For the data below, give again exactly the lines from the one containing "Al11Be5La4O27F; P1; -;" through the one containing "non-crystalline Y0.62In0.25Si0.13O1.56; -;", both ends included, and no others.

Items from a data source
◇ ◇ ◇ ◇
Neural-network predictions for materials that may not exist.

[ML-r²SCAN] yttrium nickel sulfide Y6Ni2S in P21/c, No. 14, (100) surface plane: electron work function = 2.88 eV
[ML-r2SCAN+rVV10] Pd(001) on LiNbO3(11−20) (lithium niobate structure) (remark: this method failed a lab check): work of separation = 1.13 J/m²
[ML-r2SCAN with HSE06's shift] amorphous Al oxynitride with 64% N (remark: a learned potential made the glass; this method failed a lab check): estimated optical gap E_opt from Tauc extrapolation = 3.98 eV
[ML-r2SCAN+rVV10 with HSE06 band edges] Pm-3m KZnF3(100) on Cmc21 Bi2GeO5(100): valence-band offset (film minus the substrate) = -0.83 eV
[ML-r2SCAN+rVV10] monolayer SnS on VS2: work of adhesion W_adh for rigid separation = 0.40 J/m²
[ML-r²SCAN] palladium platinum sulfide PdPt4S5 in Cccm, No. 66, (151) surface plane: valence band maximum below the vacuum level = 5.69 eV
[ML-r²SCAN] NaSbO4H2 in P21/c, No. 14, (10-2) surface plane: energy of fluorine adsorption with the regularized-restored SCAN (r²SCAN) functional = 1.10 eV
[ML-r²SCAN] potassium molybdenum oxide KMo4O8 in I4/m, No. 87, (210) surface plane: energy of carbon adsorption with the regularized-restored SCAN (r²SCAN) functional = 3.09 eV
[ML-r²SCAN] manganese in rhodium at 550 K: free energy change per solute atom on segregation from the bulk to grain boundaries = -0.13 eV
[ML-r²SCAN] MgAg2SiSe4 in I-4, No. 82: effective mass of electrons = 0.183 m_e
[ML-r2SCAN+rVV10] 1L-MoSe2 on a ZrSiTe electrode: work of adhesion W_adh for rigid separation = 0.29 J/m²
[ML-HSE] CrGe2As4PSe13 in P21/m: high-frequency dielectric constant = 10.5
[ML-r²SCAN] Dy2O2Te in I4/mmm, No. 139: orientation-averaged linear expansion coefficient α(300 K) = 11.5 ppm/°C
[ML-r²SCAN] Ba2TmSc3AsPt8 in P-4m2, No. 115: plasma energy ħω_p = 3.41 eV
[ML-r2SCAN+rVV10 with HSE06 band edges] Fm-3m YH2 (110)/Fm-3m CaS (100) interface (remark: this method failed a lab check): Ec − EF at the interface = 0.28 eV
[ML-HSE06 + SOC] Ga0.4375Al0.5625N/In0.125Al0.5Ga0.375N heterojunction, (0001) orientation, at the in-plane lattice constant of AlN (remark: this method failed a lab check): valence-band offset (first layer minus the second layer) = -0.36 eV
[ML-r²SCAN] vanadium in nickel at 400 K: free energy change per solute atom on segregation from the bulk to grain boundaries = -0.20 eV
[ML-r2SCAN+rVV10] Ag8Cd8Al8Te21Se3 in I-42d, No. 122: modulus of elasticity in shear = 14.8 GPa
[ML-r2SCAN+rVV10] a-B0.67Al0.19Ba0.14O1.43 (remark: a learned potential made the glass): energy of formation from the elements = -2.81 eV per atom
[ML-r2SCAN with HSE06 band edges] lanthanum iron oxide La3FeO6 in Cmc21, No. 36, Fe_i, growth conditions giving the lowest defect formation energy (remark: further charges may be stable): defect formation energy at mid-gap = 1.92 eV
[ML-r²SCAN] La5Sn9Pd6Pt5 in Cmmm: E_form = -0.93 eV per atom
[ML-r2SCAN+rVV10] K2BAuSe7 in C2/m, No. 12: hole effective mass = 1.43 m_e
[ML-r²SCAN] Tl3O3N in R-3m, No. 166: hole effective mass = 1.25 m_e
[ML-r2SCAN+rVV10 with HSE06 band edges] C2/m HgCdO2(11-1) on F-43m InAs(110): valence-band offset (film minus the substrate) = -1.38 eV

Properties predicted by machine learning for materials that may not exist (not calculations)

Formula; Symmetry; Case; Method; Remark; Result
AlGe2O6; P2_1/c; -; ML-r2SCANh; -; static dielectric constant κ 8.1
Zr9YO20; P1; -; ML-r2SCAN meta-GGA; -; electron effective mass 12.3 m_e
Al11Be5La4O27F; P1; -; ML-r2SCAN+rVV10; -; incompressibility 165 GPa
Ni9Pa2P; Immm; -; ML-r2SCAN meta-GGA; -; ħω_p 2.32 eV
BaSr2RhBO2N; P4/nmm; (001) surface; ML-BEEF-vdW, on RPBE's structures; -; H adsorption energy (BEEF-vdW) -0.04 eV
LaMg3(111) (Fm-3m) grown on WC(10-10) (P-6m2); -; -; ML-r2SCAN+rVV10; this method failed a lab check; ideal work of separation 3.24 J/m²
non-crystalline Y0.62In0.25Si0.13O1.56; -; -; ML-r2SCAN meta-GGA; a learned potential made the glass; E_form -3.15 eV atom⁻¹
Be2Si2SbAs3; P1; -; ML-r2SCANh; without LO-TO splitting; maximum zone-center phonon frequency (no LO-TO splitting) 543 cm-1
non-crystalline Sb0.37Ta0.35Si0.25Ga0.03; -; -; ML-r2SCAN+rVV10; a learned potential made the glass; mass per unit volume 9.25 g/cm3
In6Ca8Sc; R-3; -; ML-r2SCAN meta-GGA; -; ΔH_f -0.45 eV atom⁻¹
LiBr(100) (Fm-3m)/AgYTe2(001) (P-42_1m) heterointerface; -; -; ML-r2SCAN+rVV10 with HSE06 band edges; -; valence band discontinuity ΔE_v (positive if higher in LiBr) -2.64 eV
Be2Ni3Ga; P6_3/mmc; (10-11) slab; ML-r2SCAN meta-GGA; -; E_surf 2.21 J/m²
SrAg2SiTeSe3; Pmm2; -; ML-r2SCAN+rVV10; -; electron effective mass 0.235 m_e
Sc6MoN7; R-3; -; ML-r2SCAN meta-GGA; -; resistivity ρ at 300 K 54 μΩ·cm
P solute in hcp Co at 600 K; -; -; ML-r2SCAN meta-GGA; -; ΔG_seg (bulk → GB) -0.79 eV
Co3CaSr2As3HF2; P2_1/m; -; ML-r2SCAN meta-GGA; -; ħω_p 1.94 eV
film of BaSi6 on diamond(110); -; -; ML-r2SCAN with HSE06 band edges; this method failed a lab check; n-type SBH 4.22 eV
Pd9Ti3Dy2P7; P-6; -; ML-r2SCAN+rVV10; -; ΔH_f -1.01 eV atom⁻¹
In0.375Ga0.625As/Hg0.4375Cd0.4375Mg0.125S0.6875Se0.3125 on InP(110); -; -; ML-HSE06 with spin–orbit coupling; this method failed a lab check; valence band discontinuity ΔE_v (positive if higher in In0.375Ga0.625As) 0.89 eV
Nd2LaO3; I4/mmm; (001) surface; ML-r2SCAN meta-GGA; -; E_vac − E_F 2.54 eV
NaGaNb2O7; C2; -; ML-r2SCAN meta-GGA; without LO-TO splitting; maximum zone-center phonon frequency (no LO-TO splitting) 912 cm-1
AlCoO6Te; P-1; -; ML-r2SCAN meta-GGA; -; hole mass 4.6 m_e
V3Bi on Al2O3, with 2 O/nm² at the interface; -; -; ML-r2SCAN meta-GGA; "a learned potential made the glass; this method failed a lab check"; effective work function (EWF) 4.21 eV
crystalline NbZrTa2 on ZrO2; -; -; ML-r2SCAN meta-GGA; "a learned potential made the glass; this method failed a lab check"; effective work function (EWF) 3.70 eV
RbHB2P2O9; P21/c; at 300 K; ML-r2SCAN meta-GGA; -; isotopically pure κ_ph 1.66 W/m·K
AgMnSe2; R-3m; -; ML-r2SCAN meta-GGA; -; estimated band-gap energy 0.00 eV
Sn(100) (I4_1/amd) grown on ZnPtF6(01-12) (R-3); -; -; ML-r2SCAN+rVV10; this method failed a lab check; ideal work of separation 0.83 J/m²
Tl3Ir on SiO2; -; -; ML-r2SCAN meta-GGA; a learned potential made the glass; work of adhesion W_ad for rigid separation 0.13 J/m²
Sc7AlGa8Sn16; Fmm2; -; ML-r2SCAN meta-GGA; -; shear modulus of elasticity 32.1 GPa
monolayer ZrS2 on Cu(110); -; -; ML-r2SCAN+rVV10; -; work of adhesion W_adh for rigid separation 1.32 J/m²
ThTi2N; Cmmm; (100) slab; ML-r2SCAN meta-GGA; -; E_vac − E_F 3.40 eV
MgGeAsP; I2_12_12_1; -; ML-r2SCAN+rVV10; -; direction-averaged phonon thermal conductivity of the isotopically pure crystal at 300 K from the Boltzmann transport equation with r2SCAN 15.4 W/m·K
◇ ◇ ◇ ◇
=== RESPONSE BOX ===
Al11Be5La4O27F; P1; -; ML-r2SCAN+rVV10; -; incompressibility 165 GPa
Ni9Pa2P; Immm; -; ML-r2SCAN meta-GGA; -; ħω_p 2.32 eV
BaSr2RhBO2N; P4/nmm; (001) surface; ML-BEEF-vdW, on RPBE's structures; -; H adsorption energy (BEEF-vdW) -0.04 eV
LaMg3(111) (Fm-3m) grown on WC(10-10) (P-6m2); -; -; ML-r2SCAN+rVV10; this method failed a lab check; ideal work of separation 3.24 J/m²
non-crystalline Y0.62In0.25Si0.13O1.56; -; -; ML-r2SCAN meta-GGA; a learned potential made the glass; E_form -3.15 eV atom⁻¹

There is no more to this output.